▸ Task details
Print the first line of the data below and every one after it, through the line containing "amorphous Hf38Li38Al24 oxide, -, -, ML-r2SCAN+rVV10, a", exactly as written.

Stored data:
◇ ◇ ◇ ◇ ◇ ◇ ◇

According to ML-r²SCAN, the orthorhombic ZrO<sub>2</sub>(001) surface (Pnma) has an ionization potential (IP) of 7.53 eV.

According to ML-r²SCAN, the rhombohedral RuKO<sub>2</sub>(11-20) surface (R3m) has an ionization potential (IP) of 2.28 eV.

Properties predicted by machine learning for possibly hypothetical materials

compound, symmetry, system, functional, remark, result
CoHfZr metallic glass (atomic ratio Co:Hf:Zr = 60:31:9), -, -, ML-r2SCAN, a learned potential made the glass, formation energy -0.13 eV/atom
RhPd3Si4, "Pm, monoclinic", -, ML-r2SCAN, -, shear modulus 75 GPa
cubic BaF2 (110) grown on tetragonal Ba2HfS4 (001), -, -, ML-r2SCAN+rVV10, this method failed a lab check, work of separation 0.62 J/m²
AlSiN3, "Pnma, orthorhombic", "Va_{N}× center, N-rich", ML-r2SCAN, -, formation energy 3.08 eV
K3(SH)S, P21/c, -, ML-r2SCAN+rVV10, -, shear modulus 8.0 GPa
amorphous Hf38Li38Al24 oxide, -, -, ML-r2SCAN+rVV10, a learned potential made the glass, density 6.05 g/cm³
Gd on top of H-terminated diamond (100), -, -, ML-r2SCAN with HSE06 band edges, this method failed a lab check; 4f levels left out, electron barrier 3.67 eV
monolayer SnS2 on Hf(0001), -, -, ML-r2SCAN+rVV10 with HSE06 band edges, this method failed a lab check, electron barrier 1.11 eV
Sb3F8, "P2_1/c, monoclinic", "(010) facet, from the bulk band edges", ML-HSE06, -, ionization energy 7.94 eV
RbNa(NO3)2, Pc, -, ML-HSE06, -, predicted band gap 5.35 eV
SrCoGe, I41md, (100) surface, ML-r2SCAN, -, surface energy 0.90 J/m²
Ti5MoB4O2N2, "R-3m, rhombohedral", -, ML-r2SCAN, -, shear modulus 173 GPa
Ni4B3 on AlGaAs2(001), -, -, ML-r2SCAN with HSE06 band edges, this method failed a lab check, electron barrier 0.91 eV
Sr2O(CN2), "C2/c, monoclinic", -, ML-r2SCAN, -, predicted band gap 4.07 eV
Zn2Si2SbAs3, C2, "Sn on Sb's site, in the growth that favours it most", ML-r2SCAN with HSE06 band edges, further charges may be stable, formation energy with Fermi level in mid gap 0.53 eV
CaHf0.5Zr0.5O3/PbHfO3 heterojunction grown on PbSnO3(001), -, -, an ML model of a dielectric-dependent hybrid with spin–orbit coupling, this method failed a lab check, electron barrier from the first layer into the second -1.66 eV
Al (aluminum), "P6_3/mmc, hexagonal", single tungsten impurity atom, ML-r2SCAN, -, heat of solution from its element 0.09 eV
HfRh3 on top of c-BN (001), -, -, ML-r2SCAN, -, interface energy 3.80 J/m²
W3Pb on an Al2O3 substrate, -, -, ML-r2SCAN, a learned potential made the glass, unrelaxed work of separation 0.39 J/m²
TaN (100)/1L-HfSe2, -, -, ML-r2SCAN+rVV10, -, unrelaxed work of separation 1.52 J/m²
ScNi, Pmma, (100) surface, ML-r2SCAN, -, surface energy 1.52 J/m²
amorphous Ge86Hf9Ba5 oxynitride with 94% N, -, -, ML-r2SCAN+rVV10, a learned potential made the glass, formation energy -0.55 eV/atom
P2CrIrO8, "Cmmm, orthorhombic", -, ML-HSE06, -, electronic permittivity 4.77
β-Al1.25In0.25Ga0.5O3/β-AlIn0.5Ga0.5O3 on β-Ga2O3(010), -, -, an ML model of a dielectric-dependent hybrid with spin–orbit coupling, this method failed a lab check, hole barrier from the first layer into the second -0.09 eV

{"compound": "CV6O12", "space_group": "R-3", "system": "(10-11) surface", "method": "ML-r2SCAN", "work function Φ [eV]": 5.65}
{"compound": "crystalline AlIr/amorphous Al2O3 interface", "method": "ML-r2SCAN", "remark": "a learned potential made the glass", "unrelaxed interfacial separation energy per unit area [J/m2]": 2.40}
{"compound": "amorphous Ta2O5–Al2O3–SrO (56.1 mol% Ta2O5, 19.3 mol% Al2O3, 24.6 mol% SrO)", "method": "ML-r2SCAN", "remark": "a learned potential made the glass", "static dielectric constant": 14.8}
{"compound": "Ga(010)/LaScO3(100) interface", "method": "ML-r2SCAN+rVV10 with HSE06 band edges", "n-SBH [eV]": 2.13}
{"compound": "InGd3O6", "space_group": "#5", "method": "ML-DD-RSH-CAM with spin-orbit coupling", "estimated band-gap energy [eV]": 5.68}
{"compound": "LaAl0.25Y0.75O3/LaAl0.25Lu0.75O3 on SrSnO3(001)", "method": "an ML model of a dielectric-dependent hybrid + spin-orbit coupling", "remark": "this method failed a lab check", "barrier height for holes going from the first layer to the second layer [eV]": -0.34}
{"compound": "Hf2ZnSi2", "space_group": "C2/m", "method": "ML-r2SCAN", "shear modulus [GPa]": 87}
{"compound": "(0001) Na8SnO6 surface", "space_group": "#148", "method": "ML-r2SCAN+U+rVV10", "ionization energy [eV]": 3.11}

A fitted model's guesses for materials that may not exist.

ML-r2SCAN and HSE06 gives orthorhombic copper molybdate (CuMoO4) [Pnma] a static dielectric constant of 9.

ML-DFT-r2SCAN predicts that K2RaTa2O7 [I4/mmm] has a static dielectric constant of 43.

ML-DFT-r2SCAN predicts that tetragonal Co2 Ge3 S8 [P-421c] has a static dielectric constant of 9.

ML-DFT-r2SCAN predicts that monoclinic Al2 In1 N7 Y4 [P21/c] has a static dielectric constant of 28.

ML-r2SCAN+U and HSE06 gives trigonal F6 Ni1 Sr1 Zn1 [P-31c] a static dielectric constant of 6.5.

ML-HSE06+D3 gives Bi2S5 [I4] a static dielectric constant of 40.

ML-PBEsol+U predicts that cubic Li2 Mo1 Ni3 O7 [Fd-3m] has a static dielectric constant of 13.

ML-r2SCAN+U and HSE06 gives tetragonal Cu1 Hg1 O2 [P41212] a static dielectric constant of 9.

ML-HSEsol predicts that LiZnGaAs2 [P-4m2] has a static dielectric constant of 16.

ML-r2SCAN and r2SCAN+rVV10 gives triclinic ordered MgSnSb1.5P0.5 [P-1] a static dielectric constant of 14.

ML-r2SCAN+U and HSE06 gives tetragonal terbium chromate(V) (TbCrO4) [I4122] a static dielectric constant of 13.

ML-r2SCAN and r2SCAN+rVV10 predicts that KCdAlTe3 [C2/c] has a static dielectric constant of 10.

ML-r2SCAN and r2SCAN+rVV10 gives AlZnSi2S6 [P21] a static dielectric constant of 7.

ML-DFT-r2SCAN predicts that orthorhombic O5 Ra2 Te1 [Pnma] has a static dielectric constant of 17.

ML-r2SCAN and HSE06 predicts that tetragonal Co1 K3 O4 [I-42m] has a static dielectric constant of 7.

ML-r2SCAN and r2SCAN+rVV10 gives triclinic F10 Nb1 P1 [P-1] a static dielectric constant of 4.3.

ML-r2SCAN, with HSE06's ε∞ gives monoclinic ordered Y2Zn0.5Cd1.5O5 [Pc] a static dielectric constant of 16.

ML-r2SCAN and r2SCAN+rVV10 gives InGa4As5 [P21] a static dielectric constant of 14.

ML-DFT-HSE06 predicts that cubic As1 Ba4 In2 O12 Sb1 [Fm-3m] has a static dielectric constant of 19.

ML-DFT-r2SCAN predicts that IrSbTe [P213] has a static dielectric constant of 24.

ML-r2SCAN and r2SCAN+rVV10 predicts that BaLi2Sn3As4Se12 [Pm] has a static dielectric constant of 45.

ML-r2SCAN+U and HSE06 gives monoclinic As2 La1 O8 V1 [C2] a static dielectric constant of 13.

ML-DFT-r2SCAN gives triclinic Al2 S6 Si1 Sr1 [P1] a static dielectric constant of 12.

ML-r2SCAN+U and HSE06 gives La4Zn2AsRhO12 [P-1] a static dielectric constant of 24.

According to ML-r2SCAN meta-GGA, the crystalline AgPt–ZrO₂ interface (remark: a learned potential made the glass; this method failed a lab check) has an effective workfunction Φ_eff of 4.8 eV.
{"formula": "amorphous Al2O3-Y2O3-Sc2O3 (26 mol% Y2O3 and 13 mol% Sc2O3, balance Al2O3)", "xc": "ML-r2SCAN", "remark": "a learned potential made the glass", "estimated band gap including tail states [eV]": 4.24}
{"formula": "amorphous SiO2-Y2O3 (molar ratio 82.4:17.6)", "xc": "ML-HSE06", "remark": "a learned potential made the glass", "estimated band gap including tail states [eV]": 5.84}
{"formula": "amorphous SiO2-Al2O3-MgO (molar ratio 51.5:19.8:28.7)", "xc": "ML-HSE06", "remark": "a learned potential made the glass", "estimated band gap including tail states [eV]": 5.42}
{"formula": "amorphous SiO2-SrO (molar ratio 89:11)", "xc": "ML-HSE06", "remark": "a learned potential made the glass", "estimated band gap including tail states [eV]": 5.56}
{"formula": "amorphous La2O3-SiO2-Ta2O5-TiO2 (molar ratio 28.9:56.4:5.4:9.4)", "xc": "ML-HSE06", "remark": "a learned potential made the glass", "estimated band gap including tail states [eV]": 5.11}
{"formula": "amorphous Si78Y22 oxynitride with 9% N", "xc": "ML-r2SCAN", "remark": "a learned potential made the glass", "estimated band gap including tail states [eV]": 4.08}
{"formula": "amorphous Se50Ga41Ge9", "xc": "ML-r²SCAN+D3", "remark": "a learned potential made the glass", "estimated electronic band gap ignoring tail states [eV]": 1.88}
{"formula": "amorphous Te57Ge23Sb20", "xc": "ML-HSE06", "remark": "a learned potential made the glass", "estimated electronic band gap ignoring tail states [eV]": 1.21}
{"formula": "amorphous Ge0.88La0.12O1.41N0.35", "xc": "ML-r2SCAN", "remark": "a learned potential made the glass", "estimated band gap including tail states [eV]": 2.84}
{"formula": "amorphous Si74Ta14La7Ti5 oxynitride with 5% N", "xc": "ML-r2SCAN", "remark": "a learned potential made the glass", "estimated band gap including tail states [eV]": 3.07}
{"formula": "amorphous Si14Te11Se62S13", "xc": "ML-HSE06", "remark": "a learned potential made the glass", "estimated electronic band gap ignoring tail states [eV]": 2.19}
{"formula": "amorphous Si73Ta27 oxynitride with 37% N", "xc": "ML-r2SCAN", "remark": "a learned potential made the glass", "estimated band gap including tail states [eV]": 2.36}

◇ ◇ ◇ ◇ ◇ ◇ ◇

▸ Reply
According to ML-r²SCAN, the orthorhombic ZrO<sub>2</sub>(001) surface (Pnma) has an ionization potential (IP) of 7.53 eV.

According to ML-r²SCAN, the rhombohedral RuKO<sub>2</sub>(11-20) surface (R3m) has an ionization potential (IP) of 2.28 eV.

Properties predicted by machine learning for possibly hypothetical materials

compound, symmetry, system, functional, remark, result
CoHfZr metallic glass (atomic ratio Co:Hf:Zr = 60:31:9), -, -, ML-r2SCAN, a learned potential made the glass, formation energy -0.13 eV/atom
RhPd3Si4, "Pm, monoclinic", -, ML-r2SCAN, -, shear modulus 75 GPa
cubic BaF2 (110) grown on tetragonal Ba2HfS4 (001), -, -, ML-r2SCAN+rVV10, this method failed a lab check, work of separation 0.62 J/m²
AlSiN3, "Pnma, orthorhombic", "Va_{N}× center, N-rich", ML-r2SCAN, -, formation energy 3.08 eV
K3(SH)S, P21/c, -, ML-r2SCAN+rVV10, -, shear modulus 8.0 GPa
amorphous Hf38Li38Al24 oxide, -, -, ML-r2SCAN+rVV10, a learned potential made the glass, density 6.05 g/cm³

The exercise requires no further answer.